- Work task:
For the entries below, the expected answer is the line with "Task: estimate the HSE06", the line with "A: The switching barrier is 23.6", and every line between them, exactly as written, and nothing more.

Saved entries

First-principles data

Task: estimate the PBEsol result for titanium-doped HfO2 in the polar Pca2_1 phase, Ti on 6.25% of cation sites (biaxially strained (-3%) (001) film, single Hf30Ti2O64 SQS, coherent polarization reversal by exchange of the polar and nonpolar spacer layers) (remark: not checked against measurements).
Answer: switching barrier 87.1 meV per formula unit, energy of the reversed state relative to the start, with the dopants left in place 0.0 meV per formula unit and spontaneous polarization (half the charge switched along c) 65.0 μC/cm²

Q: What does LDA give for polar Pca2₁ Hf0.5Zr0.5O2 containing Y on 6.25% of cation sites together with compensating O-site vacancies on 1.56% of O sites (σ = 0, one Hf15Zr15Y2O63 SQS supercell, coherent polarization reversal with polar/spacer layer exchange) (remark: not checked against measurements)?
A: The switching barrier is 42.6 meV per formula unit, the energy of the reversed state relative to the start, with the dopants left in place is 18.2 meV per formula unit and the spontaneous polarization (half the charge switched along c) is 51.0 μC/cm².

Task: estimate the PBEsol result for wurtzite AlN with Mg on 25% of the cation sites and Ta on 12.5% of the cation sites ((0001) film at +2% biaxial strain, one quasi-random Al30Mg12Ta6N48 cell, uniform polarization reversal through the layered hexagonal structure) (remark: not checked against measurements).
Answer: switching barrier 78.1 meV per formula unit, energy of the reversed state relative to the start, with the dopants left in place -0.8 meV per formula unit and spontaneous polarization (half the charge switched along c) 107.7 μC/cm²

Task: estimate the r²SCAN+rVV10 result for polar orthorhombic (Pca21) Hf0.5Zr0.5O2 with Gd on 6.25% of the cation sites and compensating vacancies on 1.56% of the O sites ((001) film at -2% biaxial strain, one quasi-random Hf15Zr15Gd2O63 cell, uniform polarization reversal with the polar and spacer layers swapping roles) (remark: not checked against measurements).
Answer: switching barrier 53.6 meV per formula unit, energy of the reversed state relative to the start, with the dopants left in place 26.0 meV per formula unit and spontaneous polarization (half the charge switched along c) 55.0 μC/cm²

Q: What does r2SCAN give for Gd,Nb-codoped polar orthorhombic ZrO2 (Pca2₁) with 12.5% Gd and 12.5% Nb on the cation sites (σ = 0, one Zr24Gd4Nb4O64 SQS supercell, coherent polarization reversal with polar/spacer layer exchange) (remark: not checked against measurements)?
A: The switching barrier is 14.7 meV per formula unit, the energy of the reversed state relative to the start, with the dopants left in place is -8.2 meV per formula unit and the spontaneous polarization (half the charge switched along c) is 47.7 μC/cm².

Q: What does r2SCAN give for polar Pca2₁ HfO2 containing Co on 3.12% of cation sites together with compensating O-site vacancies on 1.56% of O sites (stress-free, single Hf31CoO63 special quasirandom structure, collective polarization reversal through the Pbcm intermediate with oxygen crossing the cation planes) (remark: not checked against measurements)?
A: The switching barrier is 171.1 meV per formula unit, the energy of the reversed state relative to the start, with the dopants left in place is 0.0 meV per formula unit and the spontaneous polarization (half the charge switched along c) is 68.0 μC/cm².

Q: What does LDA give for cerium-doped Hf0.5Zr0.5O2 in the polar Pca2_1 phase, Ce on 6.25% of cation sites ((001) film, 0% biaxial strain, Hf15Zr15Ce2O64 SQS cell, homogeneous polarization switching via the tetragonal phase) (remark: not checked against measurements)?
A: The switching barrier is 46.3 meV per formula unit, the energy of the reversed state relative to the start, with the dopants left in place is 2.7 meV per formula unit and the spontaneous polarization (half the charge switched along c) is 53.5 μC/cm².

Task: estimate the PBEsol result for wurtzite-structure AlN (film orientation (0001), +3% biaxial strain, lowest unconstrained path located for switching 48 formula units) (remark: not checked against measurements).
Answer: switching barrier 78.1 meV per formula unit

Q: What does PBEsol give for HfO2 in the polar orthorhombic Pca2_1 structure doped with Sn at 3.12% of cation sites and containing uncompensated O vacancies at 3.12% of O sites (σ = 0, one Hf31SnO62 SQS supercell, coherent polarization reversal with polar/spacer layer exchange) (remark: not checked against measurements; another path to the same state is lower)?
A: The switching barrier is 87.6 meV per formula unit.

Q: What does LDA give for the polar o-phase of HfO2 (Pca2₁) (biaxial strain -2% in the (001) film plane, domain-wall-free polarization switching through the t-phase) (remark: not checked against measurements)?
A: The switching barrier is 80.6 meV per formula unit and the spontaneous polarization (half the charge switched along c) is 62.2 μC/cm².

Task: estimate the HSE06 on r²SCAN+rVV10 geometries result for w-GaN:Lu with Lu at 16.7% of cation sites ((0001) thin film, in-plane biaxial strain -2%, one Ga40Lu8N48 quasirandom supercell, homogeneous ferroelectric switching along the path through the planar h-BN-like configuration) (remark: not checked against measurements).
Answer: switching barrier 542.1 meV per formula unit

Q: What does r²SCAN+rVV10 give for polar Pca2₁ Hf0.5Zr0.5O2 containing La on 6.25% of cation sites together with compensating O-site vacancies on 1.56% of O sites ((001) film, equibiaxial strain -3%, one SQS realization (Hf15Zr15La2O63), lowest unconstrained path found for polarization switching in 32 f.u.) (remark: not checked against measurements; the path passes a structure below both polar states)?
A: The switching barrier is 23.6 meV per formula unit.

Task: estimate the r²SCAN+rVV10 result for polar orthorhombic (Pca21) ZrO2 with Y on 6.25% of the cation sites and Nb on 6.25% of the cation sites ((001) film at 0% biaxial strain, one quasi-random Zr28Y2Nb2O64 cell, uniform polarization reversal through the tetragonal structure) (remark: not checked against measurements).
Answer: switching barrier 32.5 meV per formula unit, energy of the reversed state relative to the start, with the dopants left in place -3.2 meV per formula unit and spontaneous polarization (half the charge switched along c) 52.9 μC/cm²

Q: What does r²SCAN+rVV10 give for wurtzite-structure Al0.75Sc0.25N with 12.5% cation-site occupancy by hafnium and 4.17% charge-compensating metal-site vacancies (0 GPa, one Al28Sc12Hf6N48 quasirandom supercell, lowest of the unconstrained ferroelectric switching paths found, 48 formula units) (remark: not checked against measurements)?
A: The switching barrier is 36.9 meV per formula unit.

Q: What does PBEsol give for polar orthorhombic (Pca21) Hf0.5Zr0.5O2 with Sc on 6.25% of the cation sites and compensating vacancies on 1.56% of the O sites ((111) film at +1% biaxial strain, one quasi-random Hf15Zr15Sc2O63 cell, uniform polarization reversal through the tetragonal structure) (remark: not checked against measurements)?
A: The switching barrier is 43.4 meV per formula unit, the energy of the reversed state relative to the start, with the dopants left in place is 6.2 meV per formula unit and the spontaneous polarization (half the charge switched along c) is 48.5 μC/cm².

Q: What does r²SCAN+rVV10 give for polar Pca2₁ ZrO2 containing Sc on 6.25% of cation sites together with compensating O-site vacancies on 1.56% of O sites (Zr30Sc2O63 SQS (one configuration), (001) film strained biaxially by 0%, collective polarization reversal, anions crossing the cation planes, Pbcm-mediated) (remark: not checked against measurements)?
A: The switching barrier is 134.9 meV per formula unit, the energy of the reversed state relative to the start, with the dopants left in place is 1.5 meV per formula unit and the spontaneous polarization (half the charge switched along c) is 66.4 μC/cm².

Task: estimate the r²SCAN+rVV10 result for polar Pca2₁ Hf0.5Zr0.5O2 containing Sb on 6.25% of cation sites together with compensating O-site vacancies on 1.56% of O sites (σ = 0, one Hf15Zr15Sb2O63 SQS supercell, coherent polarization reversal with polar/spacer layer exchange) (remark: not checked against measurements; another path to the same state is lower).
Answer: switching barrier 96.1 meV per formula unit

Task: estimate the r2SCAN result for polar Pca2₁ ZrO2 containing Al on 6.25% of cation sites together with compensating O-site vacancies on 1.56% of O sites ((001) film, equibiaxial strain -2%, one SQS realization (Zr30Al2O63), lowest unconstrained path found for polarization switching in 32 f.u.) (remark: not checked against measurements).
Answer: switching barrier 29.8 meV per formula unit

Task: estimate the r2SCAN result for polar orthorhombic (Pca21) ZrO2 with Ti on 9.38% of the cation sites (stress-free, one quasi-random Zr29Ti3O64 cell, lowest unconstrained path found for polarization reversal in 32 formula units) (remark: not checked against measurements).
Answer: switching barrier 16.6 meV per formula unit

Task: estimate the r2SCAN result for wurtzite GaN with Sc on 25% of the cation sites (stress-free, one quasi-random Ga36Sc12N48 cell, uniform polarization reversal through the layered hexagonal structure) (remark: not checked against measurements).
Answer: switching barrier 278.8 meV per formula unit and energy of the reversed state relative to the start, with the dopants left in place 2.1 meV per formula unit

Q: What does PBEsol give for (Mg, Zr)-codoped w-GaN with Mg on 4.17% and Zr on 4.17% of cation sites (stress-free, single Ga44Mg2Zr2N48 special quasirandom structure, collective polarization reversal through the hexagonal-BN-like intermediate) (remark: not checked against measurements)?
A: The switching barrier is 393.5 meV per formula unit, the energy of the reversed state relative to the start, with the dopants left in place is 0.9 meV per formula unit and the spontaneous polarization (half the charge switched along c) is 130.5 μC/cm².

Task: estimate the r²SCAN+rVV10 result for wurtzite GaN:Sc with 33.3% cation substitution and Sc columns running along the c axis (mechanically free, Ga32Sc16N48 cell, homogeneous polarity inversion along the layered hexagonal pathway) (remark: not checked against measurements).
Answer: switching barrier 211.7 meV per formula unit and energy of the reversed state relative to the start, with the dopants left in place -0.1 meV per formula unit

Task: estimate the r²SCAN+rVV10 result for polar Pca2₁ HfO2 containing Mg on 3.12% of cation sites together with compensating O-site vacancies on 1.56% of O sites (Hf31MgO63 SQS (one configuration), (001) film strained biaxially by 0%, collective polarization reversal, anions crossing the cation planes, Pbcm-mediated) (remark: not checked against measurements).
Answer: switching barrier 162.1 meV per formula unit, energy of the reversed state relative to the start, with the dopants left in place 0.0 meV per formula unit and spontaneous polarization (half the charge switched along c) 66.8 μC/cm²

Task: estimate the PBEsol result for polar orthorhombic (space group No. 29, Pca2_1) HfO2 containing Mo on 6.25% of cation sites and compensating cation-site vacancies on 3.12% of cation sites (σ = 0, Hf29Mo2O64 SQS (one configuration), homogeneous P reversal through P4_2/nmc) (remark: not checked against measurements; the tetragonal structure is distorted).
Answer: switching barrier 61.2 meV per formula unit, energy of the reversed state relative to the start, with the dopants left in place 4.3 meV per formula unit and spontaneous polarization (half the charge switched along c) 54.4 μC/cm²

- Task result:
Task: estimate the HSE06 on r²SCAN+rVV10 geometries result for w-GaN:Lu with Lu at 16.7% of cation sites ((0001) thin film, in-plane biaxial strain -2%, one Ga40Lu8N48 quasirandom supercell, homogeneous ferroelectric switching along the path through the planar h-BN-like configuration) (remark: not checked against measurements).
Answer: switching barrier 542.1 meV per formula unit

Q: What does r²SCAN+rVV10 give for polar Pca2₁ Hf0.5Zr0.5O2 containing La on 6.25% of cation sites together with compensating O-site vacancies on 1.56% of O sites ((001) film, equibiaxial strain -3%, one SQS realization (Hf15Zr15La2O63), lowest unconstrained path found for polarization switching in 32 f.u.) (remark: not checked against measurements; the path passes a structure below both polar states)?
A: The switching barrier is 23.6 meV per formula unit.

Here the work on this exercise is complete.